■ WHAT NEEDS TO BE DONE:
Please repeat, from the entries that follow, the lines from the one containing "Within ML-r2SCAN with" through the one containing "Within ML-r2SCAN, a-Bi0.05P0.37Se0.58" exactly, adding nothing.

■ SUPPLIED DATA:
____

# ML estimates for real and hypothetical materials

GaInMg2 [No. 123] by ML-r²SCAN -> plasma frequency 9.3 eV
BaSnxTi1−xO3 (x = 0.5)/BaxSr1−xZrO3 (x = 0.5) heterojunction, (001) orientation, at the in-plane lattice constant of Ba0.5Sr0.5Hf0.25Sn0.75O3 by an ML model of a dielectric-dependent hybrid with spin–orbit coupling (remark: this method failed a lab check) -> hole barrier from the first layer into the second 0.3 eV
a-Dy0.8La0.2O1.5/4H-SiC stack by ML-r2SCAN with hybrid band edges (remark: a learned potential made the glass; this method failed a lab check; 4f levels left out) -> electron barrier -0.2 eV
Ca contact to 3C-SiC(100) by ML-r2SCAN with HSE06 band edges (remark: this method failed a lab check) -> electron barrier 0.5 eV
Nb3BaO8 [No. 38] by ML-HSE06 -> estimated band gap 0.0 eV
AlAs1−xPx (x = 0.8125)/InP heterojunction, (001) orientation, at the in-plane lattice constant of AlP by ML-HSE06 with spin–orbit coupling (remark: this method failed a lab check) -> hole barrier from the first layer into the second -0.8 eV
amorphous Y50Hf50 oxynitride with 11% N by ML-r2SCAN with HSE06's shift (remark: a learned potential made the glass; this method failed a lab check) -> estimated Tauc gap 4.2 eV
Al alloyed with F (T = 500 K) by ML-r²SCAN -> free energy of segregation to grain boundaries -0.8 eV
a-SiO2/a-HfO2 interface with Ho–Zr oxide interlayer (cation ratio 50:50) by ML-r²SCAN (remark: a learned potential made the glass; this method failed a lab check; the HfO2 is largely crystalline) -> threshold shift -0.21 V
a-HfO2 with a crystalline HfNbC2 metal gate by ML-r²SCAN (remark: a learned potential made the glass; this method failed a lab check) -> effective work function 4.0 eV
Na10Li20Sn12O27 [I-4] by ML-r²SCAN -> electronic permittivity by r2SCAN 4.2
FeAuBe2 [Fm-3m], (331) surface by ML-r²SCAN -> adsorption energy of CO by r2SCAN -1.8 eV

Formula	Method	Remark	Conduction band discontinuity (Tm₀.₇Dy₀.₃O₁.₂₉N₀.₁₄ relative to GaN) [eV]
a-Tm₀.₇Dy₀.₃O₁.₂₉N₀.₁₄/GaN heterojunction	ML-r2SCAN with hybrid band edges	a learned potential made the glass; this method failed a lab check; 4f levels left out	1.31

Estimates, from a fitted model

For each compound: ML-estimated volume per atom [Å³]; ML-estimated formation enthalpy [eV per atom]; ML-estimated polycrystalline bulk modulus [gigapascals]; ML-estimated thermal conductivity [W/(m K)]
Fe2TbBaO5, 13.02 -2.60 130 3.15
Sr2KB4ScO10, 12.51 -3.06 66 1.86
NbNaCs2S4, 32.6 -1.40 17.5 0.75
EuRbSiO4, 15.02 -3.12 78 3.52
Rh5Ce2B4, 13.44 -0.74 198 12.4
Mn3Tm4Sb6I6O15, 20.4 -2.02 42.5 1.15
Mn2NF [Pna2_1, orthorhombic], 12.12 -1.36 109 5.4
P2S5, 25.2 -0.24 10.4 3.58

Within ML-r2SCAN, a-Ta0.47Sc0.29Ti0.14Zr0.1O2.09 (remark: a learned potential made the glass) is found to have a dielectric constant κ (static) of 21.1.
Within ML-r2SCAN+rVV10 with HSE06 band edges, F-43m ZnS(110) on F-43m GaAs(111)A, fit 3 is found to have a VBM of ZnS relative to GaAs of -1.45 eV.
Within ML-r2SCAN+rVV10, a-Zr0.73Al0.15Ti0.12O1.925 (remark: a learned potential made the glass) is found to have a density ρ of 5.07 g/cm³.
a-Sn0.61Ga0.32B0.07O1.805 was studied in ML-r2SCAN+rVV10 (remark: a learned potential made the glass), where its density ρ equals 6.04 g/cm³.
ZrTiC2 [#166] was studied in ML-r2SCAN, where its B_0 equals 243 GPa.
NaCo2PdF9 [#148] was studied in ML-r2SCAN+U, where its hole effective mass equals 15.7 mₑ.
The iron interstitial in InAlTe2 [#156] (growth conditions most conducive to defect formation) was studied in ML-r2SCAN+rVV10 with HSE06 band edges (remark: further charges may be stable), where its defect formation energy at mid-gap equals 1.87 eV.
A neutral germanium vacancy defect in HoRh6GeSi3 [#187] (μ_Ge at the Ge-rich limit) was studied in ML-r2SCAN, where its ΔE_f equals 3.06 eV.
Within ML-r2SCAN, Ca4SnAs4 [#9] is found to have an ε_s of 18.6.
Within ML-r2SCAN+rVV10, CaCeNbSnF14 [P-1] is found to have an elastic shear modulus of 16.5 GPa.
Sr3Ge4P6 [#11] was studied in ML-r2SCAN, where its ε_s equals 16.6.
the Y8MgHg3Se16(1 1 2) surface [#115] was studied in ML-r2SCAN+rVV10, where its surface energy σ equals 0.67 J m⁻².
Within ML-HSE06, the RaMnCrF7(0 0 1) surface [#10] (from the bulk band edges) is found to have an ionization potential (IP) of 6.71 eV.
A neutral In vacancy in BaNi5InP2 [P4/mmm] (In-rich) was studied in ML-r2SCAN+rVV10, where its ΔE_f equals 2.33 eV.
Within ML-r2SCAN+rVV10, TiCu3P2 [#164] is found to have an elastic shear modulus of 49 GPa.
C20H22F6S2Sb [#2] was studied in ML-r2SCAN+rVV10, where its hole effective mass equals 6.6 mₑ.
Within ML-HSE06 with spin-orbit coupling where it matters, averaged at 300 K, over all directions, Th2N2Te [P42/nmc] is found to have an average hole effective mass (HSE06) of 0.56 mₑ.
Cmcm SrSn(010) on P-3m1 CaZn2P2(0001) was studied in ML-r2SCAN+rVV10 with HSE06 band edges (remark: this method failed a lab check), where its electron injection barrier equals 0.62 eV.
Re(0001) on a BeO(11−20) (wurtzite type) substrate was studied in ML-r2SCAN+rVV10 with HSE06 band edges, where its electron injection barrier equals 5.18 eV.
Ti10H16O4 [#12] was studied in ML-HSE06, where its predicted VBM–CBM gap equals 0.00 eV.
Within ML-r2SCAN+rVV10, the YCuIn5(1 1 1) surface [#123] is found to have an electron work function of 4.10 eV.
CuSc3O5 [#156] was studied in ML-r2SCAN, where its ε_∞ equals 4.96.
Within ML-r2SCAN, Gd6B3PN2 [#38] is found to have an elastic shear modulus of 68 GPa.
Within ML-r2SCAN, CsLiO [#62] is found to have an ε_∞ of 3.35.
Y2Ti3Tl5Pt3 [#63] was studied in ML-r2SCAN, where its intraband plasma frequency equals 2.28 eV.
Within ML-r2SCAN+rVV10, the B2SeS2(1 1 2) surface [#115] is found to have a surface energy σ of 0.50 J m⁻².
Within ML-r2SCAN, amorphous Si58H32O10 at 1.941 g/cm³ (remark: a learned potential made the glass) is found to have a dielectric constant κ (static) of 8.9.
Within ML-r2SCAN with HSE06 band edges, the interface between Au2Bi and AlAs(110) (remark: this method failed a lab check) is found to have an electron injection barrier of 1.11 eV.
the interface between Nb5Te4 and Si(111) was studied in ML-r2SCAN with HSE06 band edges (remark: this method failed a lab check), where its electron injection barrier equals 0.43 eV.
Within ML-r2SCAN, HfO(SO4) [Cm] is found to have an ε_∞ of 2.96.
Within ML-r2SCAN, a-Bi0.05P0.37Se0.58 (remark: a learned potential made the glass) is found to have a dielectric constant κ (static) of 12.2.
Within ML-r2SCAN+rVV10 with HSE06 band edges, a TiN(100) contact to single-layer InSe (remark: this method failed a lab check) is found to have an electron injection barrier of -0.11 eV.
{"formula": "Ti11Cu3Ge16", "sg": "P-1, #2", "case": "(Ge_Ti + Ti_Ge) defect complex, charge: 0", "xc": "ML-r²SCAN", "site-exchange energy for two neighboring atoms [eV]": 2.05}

____

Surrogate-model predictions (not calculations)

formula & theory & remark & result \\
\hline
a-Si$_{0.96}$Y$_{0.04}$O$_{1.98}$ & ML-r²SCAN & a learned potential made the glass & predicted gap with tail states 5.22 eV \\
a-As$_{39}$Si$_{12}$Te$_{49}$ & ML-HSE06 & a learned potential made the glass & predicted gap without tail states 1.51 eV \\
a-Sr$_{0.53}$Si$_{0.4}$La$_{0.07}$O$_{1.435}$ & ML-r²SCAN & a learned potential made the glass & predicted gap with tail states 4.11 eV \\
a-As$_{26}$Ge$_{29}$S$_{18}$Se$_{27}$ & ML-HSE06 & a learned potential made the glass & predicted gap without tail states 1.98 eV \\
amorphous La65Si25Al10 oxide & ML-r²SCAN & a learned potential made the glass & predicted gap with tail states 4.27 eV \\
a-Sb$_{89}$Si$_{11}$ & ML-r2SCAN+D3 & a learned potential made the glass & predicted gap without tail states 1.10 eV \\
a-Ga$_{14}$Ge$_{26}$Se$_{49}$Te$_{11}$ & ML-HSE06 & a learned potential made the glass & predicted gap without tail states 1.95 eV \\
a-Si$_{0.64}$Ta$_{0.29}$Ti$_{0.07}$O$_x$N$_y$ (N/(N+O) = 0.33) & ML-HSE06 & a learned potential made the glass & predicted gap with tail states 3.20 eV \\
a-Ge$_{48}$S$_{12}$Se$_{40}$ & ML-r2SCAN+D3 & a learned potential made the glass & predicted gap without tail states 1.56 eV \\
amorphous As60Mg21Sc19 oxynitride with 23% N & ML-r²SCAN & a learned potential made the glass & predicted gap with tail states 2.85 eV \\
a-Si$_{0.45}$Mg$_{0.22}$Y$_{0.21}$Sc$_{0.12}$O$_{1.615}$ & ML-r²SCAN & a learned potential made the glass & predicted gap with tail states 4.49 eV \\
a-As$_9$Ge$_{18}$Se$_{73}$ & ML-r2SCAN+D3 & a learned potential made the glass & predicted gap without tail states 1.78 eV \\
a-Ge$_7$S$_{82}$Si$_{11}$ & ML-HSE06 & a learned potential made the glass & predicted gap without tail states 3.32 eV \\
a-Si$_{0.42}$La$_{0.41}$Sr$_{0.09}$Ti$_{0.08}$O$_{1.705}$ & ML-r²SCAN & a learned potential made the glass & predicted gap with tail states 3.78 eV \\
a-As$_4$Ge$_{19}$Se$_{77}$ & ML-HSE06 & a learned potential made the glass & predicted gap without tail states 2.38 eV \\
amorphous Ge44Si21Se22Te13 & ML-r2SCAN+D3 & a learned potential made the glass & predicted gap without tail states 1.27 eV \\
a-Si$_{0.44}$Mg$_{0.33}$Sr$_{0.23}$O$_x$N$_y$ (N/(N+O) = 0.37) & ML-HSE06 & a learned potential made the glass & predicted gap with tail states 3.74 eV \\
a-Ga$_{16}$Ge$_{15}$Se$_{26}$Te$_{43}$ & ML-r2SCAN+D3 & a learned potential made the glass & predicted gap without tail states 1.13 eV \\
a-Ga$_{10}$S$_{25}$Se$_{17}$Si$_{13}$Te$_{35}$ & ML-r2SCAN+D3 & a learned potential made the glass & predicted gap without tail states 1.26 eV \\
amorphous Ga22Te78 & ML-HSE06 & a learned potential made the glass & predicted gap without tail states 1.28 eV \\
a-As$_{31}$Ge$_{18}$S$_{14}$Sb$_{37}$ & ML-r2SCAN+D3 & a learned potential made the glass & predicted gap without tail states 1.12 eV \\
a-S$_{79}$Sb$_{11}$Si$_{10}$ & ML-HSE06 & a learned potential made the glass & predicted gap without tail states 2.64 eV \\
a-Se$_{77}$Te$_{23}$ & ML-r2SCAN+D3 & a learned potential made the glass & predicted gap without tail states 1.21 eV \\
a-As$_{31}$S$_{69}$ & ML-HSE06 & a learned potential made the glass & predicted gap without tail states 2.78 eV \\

____

■ OUTPUT FOR THIS TASK:
Within ML-r2SCAN with HSE06 band edges, the interface between Au2Bi and AlAs(110) (remark: this method failed a lab check) is found to have an electron injection barrier of 1.11 eV.
the interface between Nb5Te4 and Si(111) was studied in ML-r2SCAN with HSE06 band edges (remark: this method failed a lab check), where its electron injection barrier equals 0.43 eV.
Within ML-r2SCAN, HfO(SO4) [Cm] is found to have an ε_∞ of 2.96.
Within ML-r2SCAN, a-Bi0.05P0.37Se0.58 (remark: a learned potential made the glass) is found to have a dielectric constant κ (static) of 12.2.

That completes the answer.